#### Exercise prompt
Retype the records exactly, including every line.

[Dataset entries]

'''

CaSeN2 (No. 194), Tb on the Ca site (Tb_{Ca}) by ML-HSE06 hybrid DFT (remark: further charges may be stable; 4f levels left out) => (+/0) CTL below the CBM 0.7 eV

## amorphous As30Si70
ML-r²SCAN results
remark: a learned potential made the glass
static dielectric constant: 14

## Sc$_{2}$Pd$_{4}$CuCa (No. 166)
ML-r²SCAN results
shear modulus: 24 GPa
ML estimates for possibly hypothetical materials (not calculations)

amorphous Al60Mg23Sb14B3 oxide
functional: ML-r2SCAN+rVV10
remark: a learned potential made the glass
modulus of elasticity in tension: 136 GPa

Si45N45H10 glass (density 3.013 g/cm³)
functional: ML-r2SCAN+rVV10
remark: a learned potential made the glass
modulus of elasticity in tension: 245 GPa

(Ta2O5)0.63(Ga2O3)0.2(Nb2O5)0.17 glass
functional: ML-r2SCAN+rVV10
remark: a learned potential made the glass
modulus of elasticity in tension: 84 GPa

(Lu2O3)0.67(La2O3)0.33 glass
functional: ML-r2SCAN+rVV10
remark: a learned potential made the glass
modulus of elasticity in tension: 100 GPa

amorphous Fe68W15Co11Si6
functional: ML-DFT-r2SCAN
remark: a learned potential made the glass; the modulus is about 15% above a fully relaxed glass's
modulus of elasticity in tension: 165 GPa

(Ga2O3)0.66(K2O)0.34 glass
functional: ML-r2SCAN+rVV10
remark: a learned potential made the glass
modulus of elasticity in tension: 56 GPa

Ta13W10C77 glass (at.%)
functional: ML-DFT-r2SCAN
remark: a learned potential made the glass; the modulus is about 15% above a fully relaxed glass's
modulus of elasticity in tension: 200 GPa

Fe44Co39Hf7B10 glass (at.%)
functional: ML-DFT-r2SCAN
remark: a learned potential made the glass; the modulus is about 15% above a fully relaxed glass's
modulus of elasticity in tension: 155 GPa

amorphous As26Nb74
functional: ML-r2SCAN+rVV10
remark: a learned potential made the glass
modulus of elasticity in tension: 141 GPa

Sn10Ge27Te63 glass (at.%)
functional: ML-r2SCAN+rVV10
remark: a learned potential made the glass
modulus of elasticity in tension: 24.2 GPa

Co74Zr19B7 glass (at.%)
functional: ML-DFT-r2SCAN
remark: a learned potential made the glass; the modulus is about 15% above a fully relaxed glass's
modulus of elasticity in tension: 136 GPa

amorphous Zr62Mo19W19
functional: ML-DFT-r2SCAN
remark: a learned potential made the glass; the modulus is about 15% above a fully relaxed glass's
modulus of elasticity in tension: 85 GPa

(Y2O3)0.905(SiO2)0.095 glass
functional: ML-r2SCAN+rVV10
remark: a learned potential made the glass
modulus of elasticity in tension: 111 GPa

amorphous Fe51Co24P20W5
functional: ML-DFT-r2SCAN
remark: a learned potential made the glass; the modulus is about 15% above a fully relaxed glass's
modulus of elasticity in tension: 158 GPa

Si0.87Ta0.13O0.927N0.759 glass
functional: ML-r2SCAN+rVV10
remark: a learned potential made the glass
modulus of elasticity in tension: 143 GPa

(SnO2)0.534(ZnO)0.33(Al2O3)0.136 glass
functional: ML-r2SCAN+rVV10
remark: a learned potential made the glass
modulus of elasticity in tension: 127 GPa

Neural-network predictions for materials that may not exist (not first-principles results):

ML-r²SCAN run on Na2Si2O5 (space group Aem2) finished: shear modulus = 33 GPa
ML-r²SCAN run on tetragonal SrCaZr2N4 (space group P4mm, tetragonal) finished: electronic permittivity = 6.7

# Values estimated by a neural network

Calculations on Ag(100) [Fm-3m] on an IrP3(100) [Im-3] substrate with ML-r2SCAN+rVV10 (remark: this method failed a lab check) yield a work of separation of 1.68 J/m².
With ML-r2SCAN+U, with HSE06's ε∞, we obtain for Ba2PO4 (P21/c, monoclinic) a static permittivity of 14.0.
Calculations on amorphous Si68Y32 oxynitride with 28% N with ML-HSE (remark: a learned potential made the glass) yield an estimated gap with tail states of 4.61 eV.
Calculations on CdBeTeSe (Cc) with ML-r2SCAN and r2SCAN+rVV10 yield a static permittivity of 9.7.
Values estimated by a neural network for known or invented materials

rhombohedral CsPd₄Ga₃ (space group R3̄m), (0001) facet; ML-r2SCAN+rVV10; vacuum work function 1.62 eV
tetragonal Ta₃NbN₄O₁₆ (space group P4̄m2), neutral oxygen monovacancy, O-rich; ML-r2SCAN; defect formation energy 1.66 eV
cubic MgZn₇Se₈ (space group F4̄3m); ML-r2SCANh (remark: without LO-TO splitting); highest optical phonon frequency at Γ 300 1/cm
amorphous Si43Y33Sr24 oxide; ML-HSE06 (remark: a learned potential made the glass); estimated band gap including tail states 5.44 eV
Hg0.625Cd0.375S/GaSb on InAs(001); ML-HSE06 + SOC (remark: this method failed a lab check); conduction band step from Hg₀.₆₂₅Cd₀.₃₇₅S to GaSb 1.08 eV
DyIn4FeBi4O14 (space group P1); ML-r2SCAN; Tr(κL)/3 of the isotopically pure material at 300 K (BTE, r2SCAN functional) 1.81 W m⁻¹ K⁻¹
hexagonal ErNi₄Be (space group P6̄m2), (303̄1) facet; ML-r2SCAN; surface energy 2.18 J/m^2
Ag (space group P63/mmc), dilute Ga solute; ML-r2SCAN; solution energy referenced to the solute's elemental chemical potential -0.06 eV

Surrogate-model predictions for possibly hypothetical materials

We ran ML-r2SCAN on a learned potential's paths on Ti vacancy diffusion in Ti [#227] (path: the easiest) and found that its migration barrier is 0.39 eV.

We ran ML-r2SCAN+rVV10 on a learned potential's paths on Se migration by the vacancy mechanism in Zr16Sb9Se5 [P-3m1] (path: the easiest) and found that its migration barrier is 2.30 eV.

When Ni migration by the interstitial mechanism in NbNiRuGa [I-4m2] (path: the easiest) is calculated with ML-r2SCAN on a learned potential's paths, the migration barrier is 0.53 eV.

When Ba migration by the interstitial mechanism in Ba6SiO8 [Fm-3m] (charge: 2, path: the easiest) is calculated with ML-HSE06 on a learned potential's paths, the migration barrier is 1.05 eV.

'''

#### Result of this task
CaSeN2 (No. 194), Tb on the Ca site (Tb_{Ca}) by ML-HSE06 hybrid DFT (remark: further charges may be stable; 4f levels left out) => (+/0) CTL below the CBM 0.7 eV

## amorphous As30Si70
ML-r²SCAN results
remark: a learned potential made the glass
static dielectric constant: 14

## Sc$_{2}$Pd$_{4}$CuCa (No. 166)
ML-r²SCAN results
shear modulus: 24 GPa
ML estimates for possibly hypothetical materials (not calculations)

amorphous Al60Mg23Sb14B3 oxide
functional: ML-r2SCAN+rVV10
remark: a learned potential made the glass
modulus of elasticity in tension: 136 GPa

Si45N45H10 glass (density 3.013 g/cm³)
functional: ML-r2SCAN+rVV10
remark: a learned potential made the glass
modulus of elasticity in tension: 245 GPa

(Ta2O5)0.63(Ga2O3)0.2(Nb2O5)0.17 glass
functional: ML-r2SCAN+rVV10
remark: a learned potential made the glass
modulus of elasticity in tension: 84 GPa

(Lu2O3)0.67(La2O3)0.33 glass
functional: ML-r2SCAN+rVV10
remark: a learned potential made the glass
modulus of elasticity in tension: 100 GPa

amorphous Fe68W15Co11Si6
functional: ML-DFT-r2SCAN
remark: a learned potential made the glass; the modulus is about 15% above a fully relaxed glass's
modulus of elasticity in tension: 165 GPa

(Ga2O3)0.66(K2O)0.34 glass
functional: ML-r2SCAN+rVV10
remark: a learned potential made the glass
modulus of elasticity in tension: 56 GPa

Ta13W10C77 glass (at.%)
functional: ML-DFT-r2SCAN
remark: a learned potential made the glass; the modulus is about 15% above a fully relaxed glass's
modulus of elasticity in tension: 200 GPa

Fe44Co39Hf7B10 glass (at.%)
functional: ML-DFT-r2SCAN
remark: a learned potential made the glass; the modulus is about 15% above a fully relaxed glass's
modulus of elasticity in tension: 155 GPa

amorphous As26Nb74
functional: ML-r2SCAN+rVV10
remark: a learned potential made the glass
modulus of elasticity in tension: 141 GPa

Sn10Ge27Te63 glass (at.%)
functional: ML-r2SCAN+rVV10
remark: a learned potential made the glass
modulus of elasticity in tension: 24.2 GPa

Co74Zr19B7 glass (at.%)
functional: ML-DFT-r2SCAN
remark: a learned potential made the glass; the modulus is about 15% above a fully relaxed glass's
modulus of elasticity in tension: 136 GPa

amorphous Zr62Mo19W19
functional: ML-DFT-r2SCAN
remark: a learned potential made the glass; the modulus is about 15% above a fully relaxed glass's
modulus of elasticity in tension: 85 GPa

(Y2O3)0.905(SiO2)0.095 glass
functional: ML-r2SCAN+rVV10
remark: a learned potential made the glass
modulus of elasticity in tension: 111 GPa

amorphous Fe51Co24P20W5
functional: ML-DFT-r2SCAN
remark: a learned potential made the glass; the modulus is about 15% above a fully relaxed glass's
modulus of elasticity in tension: 158 GPa

Si0.87Ta0.13O0.927N0.759 glass
functional: ML-r2SCAN+rVV10
remark: a learned potential made the glass
modulus of elasticity in tension: 143 GPa

(SnO2)0.534(ZnO)0.33(Al2O3)0.136 glass
functional: ML-r2SCAN+rVV10
remark: a learned potential made the glass
modulus of elasticity in tension: 127 GPa

Neural-network predictions for materials that may not exist (not first-principles results):

ML-r²SCAN run on Na2Si2O5 (space group Aem2) finished: shear modulus = 33 GPa
ML-r²SCAN run on tetragonal SrCaZr2N4 (space group P4mm, tetragonal) finished: electronic permittivity = 6.7

# Values estimated by a neural network

Calculations on Ag(100) [Fm-3m] on an IrP3(100) [Im-3] substrate with ML-r2SCAN+rVV10 (remark: this method failed a lab check) yield a work of separation of 1.68 J/m².
With ML-r2SCAN+U, with HSE06's ε∞, we obtain for Ba2PO4 (P21/c, monoclinic) a static permittivity of 14.0.
Calculations on amorphous Si68Y32 oxynitride with 28% N with ML-HSE (remark: a learned potential made the glass) yield an estimated gap with tail states of 4.61 eV.
Calculations on CdBeTeSe (Cc) with ML-r2SCAN and r2SCAN+rVV10 yield a static permittivity of 9.7.
Values estimated by a neural network for known or invented materials

rhombohedral CsPd₄Ga₃ (space group R3̄m), (0001) facet; ML-r2SCAN+rVV10; vacuum work function 1.62 eV
tetragonal Ta₃NbN₄O₁₆ (space group P4̄m2), neutral oxygen monovacancy, O-rich; ML-r2SCAN; defect formation energy 1.66 eV
cubic MgZn₇Se₈ (space group F4̄3m); ML-r2SCANh (remark: without LO-TO splitting); highest optical phonon frequency at Γ 300 1/cm
amorphous Si43Y33Sr24 oxide; ML-HSE06 (remark: a learned potential made the glass); estimated band gap including tail states 5.44 eV
Hg0.625Cd0.375S/GaSb on InAs(001); ML-HSE06 + SOC (remark: this method failed a lab check); conduction band step from Hg₀.₆₂₅Cd₀.₃₇₅S to GaSb 1.08 eV
DyIn4FeBi4O14 (space group P1); ML-r2SCAN; Tr(κL)/3 of the isotopically pure material at 300 K (BTE, r2SCAN functional) 1.81 W m⁻¹ K⁻¹
hexagonal ErNi₄Be (space group P6̄m2), (303̄1) facet; ML-r2SCAN; surface energy 2.18 J/m^2
Ag (space group P63/mmc), dilute Ga solute; ML-r2SCAN; solution energy referenced to the solute's elemental chemical potential -0.06 eV

Surrogate-model predictions for possibly hypothetical materials

We ran ML-r2SCAN on a learned potential's paths on Ti vacancy diffusion in Ti [#227] (path: the easiest) and found that its migration barrier is 0.39 eV.

We ran ML-r2SCAN+rVV10 on a learned potential's paths on Se migration by the vacancy mechanism in Zr16Sb9Se5 [P-3m1] (path: the easiest) and found that its migration barrier is 2.30 eV.

When Ni migration by the interstitial mechanism in NbNiRuGa [I-4m2] (path: the easiest) is calculated with ML-r2SCAN on a learned potential's paths, the migration barrier is 0.53 eV.

When Ba migration by the interstitial mechanism in Ba6SiO8 [Fm-3m] (charge: 2, path: the easiest) is calculated with ML-HSE06 on a learned potential's paths, the migration barrier is 1.05 eV.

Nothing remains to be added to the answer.